> [Try it]: Give again, unaltered, the lines of the listing below that run from the line having "[ML-r2SCAN+rVV10] amorphous Hf0.5Nb0.33Y0.17Ox" through the line having "[ML-r2SCAN] nickel(II) bromide".

(Supplied data Opens)

ML estimates for real and hypothetical materials (not calculations)

Crystal & Symmetry & System & Functional & Remark & Result \\
\hline
(112)-oriented SrPtAs$_2$ surface & P4/nmm & - & ML-r²SCAN+rVV10 & - & E$_{vac}$ − E$_F$ 3.85 eV \\
EuSc6Nb3Ge8 & P4_2/mmc, tetragonal & - & ML-GGA-PBEsol & - & intrinsic resistivity at 300 K 114 uOhm cm \\
Pt2OSe & R3m & Pt vacancy & ML-r²SCAN+rVV10 with HSE06 band edges & further charges may be stable & (1-/0) acceptor level above the valence band 0.44 eV \\
Fe$_3$Co$_4$Al & I4/mmm & - & ML-r²SCAN & without LO-TO splitting & highest Γ-point phonon frequency 346 cm-1 \\
AlGaN$_2$(0001)/Re$_3$B interface & - & - & ML-r²SCAN with HSE06 band edges & this method failed a lab check & n-type barrier height 1.71 eV \\
F-43m CdS(110) on Cmcm TlI(010) & - & - & ML-r²SCAN+rVV10 with HSE06 band edges & - & E$_v$(CdS) - E$_v$(TlI) -0.54 eV \\
melt-quenched amorphous GeTeSe (atomic ratio Ge:Te:Se = 38:54:8) & - & - & ML-r²SCAN with HSE06's shift & a learned potential made the glass; this method failed a lab check & estimated Tauc band gap 0.48 eV \\
melt-quenched amorphous Si–Ca–Mg–O–N (31.5 at.% Si, 4.4 at.% Ca, 4 at.% Mg, 37.2 at.% O and 22.8 at.% N) & - & - & ML-r²SCAN+rVV10 & a learned potential made the glass & mass density ρ$_m$ 2.74 g/cm3 \\
Li3IrPd4Cd4In4 & Fm-3m & (211) surface & ML-r²SCAN+rVV10 & - & E$_{surf}$ 1.28 J/m2 \\
Ba$_6$Si$_4$Se$_3$O$_{23}$ & Pnna & - & ML-r²SCAN & - & high-frequency relative permittivity 3.04 \\
amorphous ZrO$_2$/crystalline Os$_3$Nb interface & - & - & ML-r²SCAN & a learned potential made the glass; this method failed a lab check & Φ$_m$,eff 4.33 eV \\
3C-SiC(110)/ZrRu interface & - & - & ML-r²SCAN & - & interface energy E$_{int}$ 1.84 J/m2 \\
Pb3Co on amorphous HfSiO4 with 7 O/nm² between them & - & - & ML-r²SCAN & a learned potential made the glass & unrelaxed interfacial separation energy per unit area 1.48 J/m2 \\
(11$\bar{2}$0)-oriented ZnGa$_4$As$_4$S surface & R3m & from the bulk band edges & ML-HSE & - & E$_{vac}$ − E$_{VBM}$ 5.26 eV \\
ScFe$_6$Ge$_6$ & P6/mmm & - & ML-r²SCAN & - & bare plasma frequency ω$_{pl}$ 1.74 eV \\
melt-quenched amorphous GeSbS (atomic ratio Ge:Sb:S = 17:50:33) & - & - & ML-r²SCAN with HSE06's shift & a learned potential made the glass; this method failed a lab check & estimated Tauc band gap 0.40 eV \\
β-CsSnI$_3$ & - & tin vacancy ($\mathrm{V_{Sn}}$) & ML-r²SCAN+rVV10 with HSE06 band edges & further charges may be stable & (0/1+) donor level above the valence band 0.01 eV \\
monolayer WS$_2$ contacted by Cd(0001) & - & - & ML-r²SCAN+rVV10 & - & unrelaxed separation energy per unit area 0.44 J/m2 \\
La$_2$Ni$_2$AsP & P$\bar{6}$m2 & - & ML-r²SCAN & - & bare plasma frequency ω$_{pl}$ 2.48 eV \\
Bi$_2$Te$_2$Se(0001) covered by TiSi(110) & - & - & ML-r²SCAN+rVV10 with HSE06 band edges & this method failed a lab check & n-type barrier height -0.77 eV \\
GaAs(001)/NbPt$_2$ interface & - & - & ML-r²SCAN with HSE06 band edges & this method failed a lab check & n-type barrier height 0.64 eV \\
Ca(BF$_4$)$_2$ & C2/m & - & ML-r²SCAN & - & high-frequency relative permittivity 1.86 \\
melt-quenched amorphous Al–Ca–O–N (40.8 at.% Al, 4 at.% Ca, 34.7 at.% O and 20.4 at.% N) & - & - & ML-r²SCAN with HSE06's shift & a learned potential made the glass; this method failed a lab check & estimated Tauc band gap 4.37 eV \\
CuZn$_2$BSe$_4$ & I$\bar{4}$2m & interstitial hydrogen ($\mathrm{H_{i}}$) & an ML model of the study of a defect (r²SCAN, against HSE06's band edges) & further charges may be stable & E$_{form}$ (mid-gap Fermi level, growth conditions favoring the defect) 1.69 eV \\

# A fitted model's guesses for materials that may not exist

[ML-r2SCAN+rVV10] amorphous Hf0.5Nb0.33Y0.17Ox (remark: a learned potential made the glass): E = 118 GPa
[ML-r2SCAN] Nb6MoC7(10-11) slab (P-62m): surface energy per unit area = 2.66 J m⁻²
[ML-HSE06] InNb3S6 (C2/m): predicted E_gap = 0.00 eV
[ML-r2SCAN on a learned potential's paths] HfZr7P8Pd8 (R-3), P diffusing interstitially, path: the easiest: migration energy = 1.21 eV
[ML-r2SCAN+rVV10] LaAl2Te2As (Cmcm): predicted E_gap = 0.13 eV
[ML-r2SCAN with HSE06 band edges] Ti3Sn7O20 (Cmmm), F(i), growth conditions giving the lowest defect formation energy (remark: further charges may be stable): formation energy for EF in the middle of the band gap = 2.65 eV
[ML-r2SCAN] TlF5 (P1): effective mass of a hole (m*h) = 8.4 m0
[ML-r2SCAN] nickel(II) bromide (NiBr2) (P42/mnm), neutral V(Br), Br-rich: energy of formation = 3.05 eV
[an ML model of a dielectric-dependent hybrid with spin–orbit coupling] β-Al1.25In0.25Ga0.5O3/β-Al0.75In0.5Ga0.75O3 on β-Al1.25Ga0.75O3(001) (remark: this method failed a lab check): VBO (β-Al1.25In0.25Ga0.5O3 − β-Al0.75In0.5Ga0.75O3) = -0.38 eV
[ML-r2SCAN] Fe5CoSi2 (P-4m2): formation energy per atom = -0.26 eV atom⁻¹
[ML-r2SCAN+U and HSE06] Ba3Zr3Mn3PbO14 (P-1): high-frequency dielectric constant = 4.46
[ML-r2SCAN] film of RuO2 on In2AsP(001): interface energy per unit area = -1.58 J m⁻²
[ML-r2SCAN+rVV10 with HSE06 band edges] MgBr2(0001) (P-3m1)/Nb2O5(111) (C2/c) heterostructure: VBO (MgBr2 − Nb2O5) = 0.29 eV
[ML-HSE06] Ca16Ag4Sb3PtS8 (P1): predicted E_gap = 0.30 eV
[ML-r2SCAN+U] SrLaNiRuO6 (Cm), (010) surface: valence band maximum below the vacuum level = 5.46 eV
[ML-r2SCAN] ClTaS3 (Cmmm): predicted E_gap = 0.09 eV
[ML-r2SCAN] CaGd2Mg2Si3O12 (I41/acd) (remark: without LO-TO splitting): highest phonon wavenumber at q = 0 (without LO–TO splitting) = 982 cm^-1
[ML-r2SCAN+rVV10] Zn(10-10)/GaTe monolayer junction: rigid work of separation = 0.32 J m⁻²
[ML-r2SCAN+rVV10] Ag(001) on CaMoO4(112) (scheelite structure) (remark: this method failed a lab check): work of interfacial separation per unit area = 0.58 J m⁻²
[ML-r2SCAN+rVV10] Mg16Si3SnAs16 (Cmcm): effective mass of a hole (m*h) = 0.75 m0
[ML-r2SCAN] ScMgFe2 (Fm-3m): resistivity ρ at 300 K = 37.1 micro-ohm cm
[ML-r2SCAN with HSE06's shift] amorphous Zr-Si-O-N (cation ratio Zr:Si = 68:32, N/(N+O) = 0.06) (remark: a learned potential made the glass; this method failed a lab check): predicted E_Tauc = 4.62 eV
[ML-r2SCAN+rVV10 with HSE06 band edges] Amm2 La4O4Se3(100) on F-43m InAs(110): VBO (La4O4Se3 − InAs) = -0.85 eV
[ML-PBEsol] Nb18Mo5Rh4W9 (Pm-3m): B0 = 246 GPa
[ML-r2SCAN, quasi-harmonic to first order] Y3RuSb6 (P21/c): mean linear thermal expansion coefficient at room temperature from r2SCAN = 11.2 ×10⁻⁶ K⁻¹
[ML-r2SCAN+U] LaMn3V4O12 (R-3): effective mass of a hole (m*h) = 5.4 m0
[ML-r2SCAN] Pd18RhNi6Te5O18 (P1): modulus of rigidity = 34.9 GPa
[ML-r2SCAN with HSE06's shift] amorphous Ge–Sb–Se (26 at.% Ge, 55 at.% Sb and 19 at.% Se) (remark: a learned potential made the glass; this method failed a lab check): predicted E_Tauc = 0.27 eV
[ML-r2SCAN] Sr6Ca3Sn2O13 (Ima2): electronic contribution to the dielectric constant from r2SCAN = 3.51
[ML-r2SCAN+rVV10] V(110)/sinoite-structured Si2N2O(110) interface (remark: this method failed a lab check): work of interfacial separation per unit area = 2.94 J m⁻²
[ML-r2SCAN on a learned potential's paths] Sr2IrPd3Sn4 (P-4m2), Sr migration by the vacancy mechanism, path: the easiest: migration energy = 2.55 eV
[ML-r2SCAN] interface between Sb3Ta and a-ZrO2, interfacial oxygen 4.5 nm⁻² (remark: a learned potential made the glass): unrelaxed work of adhesion = 2.15 J m⁻²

(Supplied data Closes)

> [Response]:
[ML-r2SCAN+rVV10] amorphous Hf0.5Nb0.33Y0.17Ox (remark: a learned potential made the glass): E = 118 GPa
[ML-r2SCAN] Nb6MoC7(10-11) slab (P-62m): surface energy per unit area = 2.66 J m⁻²
[ML-HSE06] InNb3S6 (C2/m): predicted E_gap = 0.00 eV
[ML-r2SCAN on a learned potential's paths] HfZr7P8Pd8 (R-3), P diffusing interstitially, path: the easiest: migration energy = 1.21 eV
[ML-r2SCAN+rVV10] LaAl2Te2As (Cmcm): predicted E_gap = 0.13 eV
[ML-r2SCAN with HSE06 band edges] Ti3Sn7O20 (Cmmm), F(i), growth conditions giving the lowest defect formation energy (remark: further charges may be stable): formation energy for EF in the middle of the band gap = 2.65 eV
[ML-r2SCAN] TlF5 (P1): effective mass of a hole (m*h) = 8.4 m0
[ML-r2SCAN] nickel(II) bromide (NiBr2) (P42/mnm), neutral V(Br), Br-rich: energy of formation = 3.05 eV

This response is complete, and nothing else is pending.